DESCRIPTION OF THE TASK: In the material below, find the line with "With ML-r2SCAN, we obtain for LaRh2GeBi" and the line with "of 1.10 eV.", then output those two lines and every line between them, exactly.

GIVEN ENTRIES:
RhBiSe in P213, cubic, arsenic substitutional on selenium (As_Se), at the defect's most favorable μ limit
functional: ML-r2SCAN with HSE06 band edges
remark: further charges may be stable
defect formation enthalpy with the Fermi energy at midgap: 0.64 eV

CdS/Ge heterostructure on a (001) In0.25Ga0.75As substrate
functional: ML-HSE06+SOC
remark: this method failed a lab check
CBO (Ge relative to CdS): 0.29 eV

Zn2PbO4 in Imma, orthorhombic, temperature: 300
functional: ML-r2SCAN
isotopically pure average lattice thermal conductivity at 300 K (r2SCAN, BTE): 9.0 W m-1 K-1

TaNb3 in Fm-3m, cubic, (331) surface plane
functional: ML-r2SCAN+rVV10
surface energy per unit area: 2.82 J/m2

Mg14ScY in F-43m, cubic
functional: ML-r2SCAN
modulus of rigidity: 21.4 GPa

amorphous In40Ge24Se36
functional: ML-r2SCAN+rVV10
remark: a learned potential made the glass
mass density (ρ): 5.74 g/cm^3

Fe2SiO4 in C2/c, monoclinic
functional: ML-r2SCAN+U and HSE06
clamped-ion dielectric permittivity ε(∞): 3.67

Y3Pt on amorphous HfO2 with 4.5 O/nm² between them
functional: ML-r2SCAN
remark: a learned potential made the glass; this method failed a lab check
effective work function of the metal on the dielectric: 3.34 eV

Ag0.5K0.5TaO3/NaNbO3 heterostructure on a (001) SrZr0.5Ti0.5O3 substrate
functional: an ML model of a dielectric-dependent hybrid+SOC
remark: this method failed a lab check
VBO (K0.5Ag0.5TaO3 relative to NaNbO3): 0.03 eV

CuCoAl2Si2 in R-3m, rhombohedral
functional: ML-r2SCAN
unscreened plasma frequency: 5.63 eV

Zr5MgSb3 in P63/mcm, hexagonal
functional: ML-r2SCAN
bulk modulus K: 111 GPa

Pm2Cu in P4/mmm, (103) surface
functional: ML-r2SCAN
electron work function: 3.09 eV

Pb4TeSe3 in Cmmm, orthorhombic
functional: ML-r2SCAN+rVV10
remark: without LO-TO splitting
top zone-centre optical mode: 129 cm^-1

--

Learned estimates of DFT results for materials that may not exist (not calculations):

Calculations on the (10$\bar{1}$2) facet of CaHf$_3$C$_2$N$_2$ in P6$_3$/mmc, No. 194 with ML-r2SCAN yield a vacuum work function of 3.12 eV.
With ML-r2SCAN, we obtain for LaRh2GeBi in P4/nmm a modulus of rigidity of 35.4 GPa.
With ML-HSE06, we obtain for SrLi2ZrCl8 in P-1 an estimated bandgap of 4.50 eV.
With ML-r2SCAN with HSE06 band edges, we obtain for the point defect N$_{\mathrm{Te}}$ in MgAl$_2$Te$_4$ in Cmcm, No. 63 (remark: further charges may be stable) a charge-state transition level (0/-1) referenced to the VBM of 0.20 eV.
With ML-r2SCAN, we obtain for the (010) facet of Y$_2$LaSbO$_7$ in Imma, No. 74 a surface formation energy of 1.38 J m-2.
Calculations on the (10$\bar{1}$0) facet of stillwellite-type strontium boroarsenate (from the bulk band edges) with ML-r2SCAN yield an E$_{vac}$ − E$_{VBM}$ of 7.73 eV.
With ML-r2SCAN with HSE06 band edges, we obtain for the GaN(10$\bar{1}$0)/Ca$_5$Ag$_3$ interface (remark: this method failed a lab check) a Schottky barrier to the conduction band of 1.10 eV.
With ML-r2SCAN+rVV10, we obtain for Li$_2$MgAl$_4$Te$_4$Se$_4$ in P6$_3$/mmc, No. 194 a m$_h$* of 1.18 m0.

==

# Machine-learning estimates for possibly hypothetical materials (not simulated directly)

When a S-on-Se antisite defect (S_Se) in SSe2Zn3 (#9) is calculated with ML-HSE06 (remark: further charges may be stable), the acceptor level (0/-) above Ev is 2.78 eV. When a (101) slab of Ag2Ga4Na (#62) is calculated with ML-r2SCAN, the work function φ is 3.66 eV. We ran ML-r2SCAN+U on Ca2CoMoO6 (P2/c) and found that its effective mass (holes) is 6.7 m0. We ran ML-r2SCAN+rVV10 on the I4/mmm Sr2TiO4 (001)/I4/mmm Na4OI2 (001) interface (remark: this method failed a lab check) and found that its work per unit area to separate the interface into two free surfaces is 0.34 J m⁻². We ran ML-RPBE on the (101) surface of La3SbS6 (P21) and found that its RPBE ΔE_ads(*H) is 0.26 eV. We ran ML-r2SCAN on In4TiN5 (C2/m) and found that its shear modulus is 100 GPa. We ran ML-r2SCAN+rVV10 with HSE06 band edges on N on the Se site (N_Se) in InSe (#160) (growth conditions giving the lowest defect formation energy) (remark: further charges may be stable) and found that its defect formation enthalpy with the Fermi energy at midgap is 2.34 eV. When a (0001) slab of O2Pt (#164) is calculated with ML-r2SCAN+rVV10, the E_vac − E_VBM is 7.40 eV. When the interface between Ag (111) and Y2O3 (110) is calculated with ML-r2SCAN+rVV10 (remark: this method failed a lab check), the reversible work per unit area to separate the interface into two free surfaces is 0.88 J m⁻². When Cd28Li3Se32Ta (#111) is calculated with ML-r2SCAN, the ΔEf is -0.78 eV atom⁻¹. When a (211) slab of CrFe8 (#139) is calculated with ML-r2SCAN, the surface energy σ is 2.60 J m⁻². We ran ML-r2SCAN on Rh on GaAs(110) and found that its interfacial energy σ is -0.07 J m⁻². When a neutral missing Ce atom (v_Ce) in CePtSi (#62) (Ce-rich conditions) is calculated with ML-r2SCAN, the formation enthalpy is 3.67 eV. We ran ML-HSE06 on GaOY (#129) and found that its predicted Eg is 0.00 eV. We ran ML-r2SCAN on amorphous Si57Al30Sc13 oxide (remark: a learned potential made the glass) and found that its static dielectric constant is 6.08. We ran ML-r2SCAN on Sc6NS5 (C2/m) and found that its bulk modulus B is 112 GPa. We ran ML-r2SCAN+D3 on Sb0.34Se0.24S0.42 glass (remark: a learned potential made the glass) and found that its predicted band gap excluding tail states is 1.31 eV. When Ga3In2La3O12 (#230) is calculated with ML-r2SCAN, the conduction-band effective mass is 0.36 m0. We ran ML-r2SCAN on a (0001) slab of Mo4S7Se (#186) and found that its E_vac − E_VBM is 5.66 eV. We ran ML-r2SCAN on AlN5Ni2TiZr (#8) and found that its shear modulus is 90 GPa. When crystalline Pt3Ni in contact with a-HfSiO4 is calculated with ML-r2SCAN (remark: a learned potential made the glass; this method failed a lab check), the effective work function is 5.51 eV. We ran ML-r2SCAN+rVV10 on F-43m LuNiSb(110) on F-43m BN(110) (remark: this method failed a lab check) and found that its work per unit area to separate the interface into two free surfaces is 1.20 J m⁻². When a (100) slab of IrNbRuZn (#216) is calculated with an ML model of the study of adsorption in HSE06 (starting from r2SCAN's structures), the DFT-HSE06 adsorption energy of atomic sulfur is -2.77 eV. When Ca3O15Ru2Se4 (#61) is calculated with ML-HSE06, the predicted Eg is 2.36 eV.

SOLUTION TO THE EXERCISE:
With ML-r2SCAN, we obtain for LaRh2GeBi in P4/nmm a modulus of rigidity of 35.4 GPa.
With ML-HSE06, we obtain for SrLi2ZrCl8 in P-1 an estimated bandgap of 4.50 eV.
With ML-r2SCAN with HSE06 band edges, we obtain for the point defect N$_{\mathrm{Te}}$ in MgAl$_2$Te$_4$ in Cmcm, No. 63 (remark: further charges may be stable) a charge-state transition level (0/-1) referenced to the VBM of 0.20 eV.
With ML-r2SCAN, we obtain for the (010) facet of Y$_2$LaSbO$_7$ in Imma, No. 74 a surface formation energy of 1.38 J m-2.
Calculations on the (10$\bar{1}$0) facet of stillwellite-type strontium boroarsenate (from the bulk band edges) with ML-r2SCAN yield an E$_{vac}$ − E$_{VBM}$ of 7.73 eV.
With ML-r2SCAN with HSE06 band edges, we obtain for the GaN(10$\bar{1}$0)/Ca$_5$Ag$_3$ interface (remark: this method failed a lab check) a Schottky barrier to the conduction band of 1.10 eV.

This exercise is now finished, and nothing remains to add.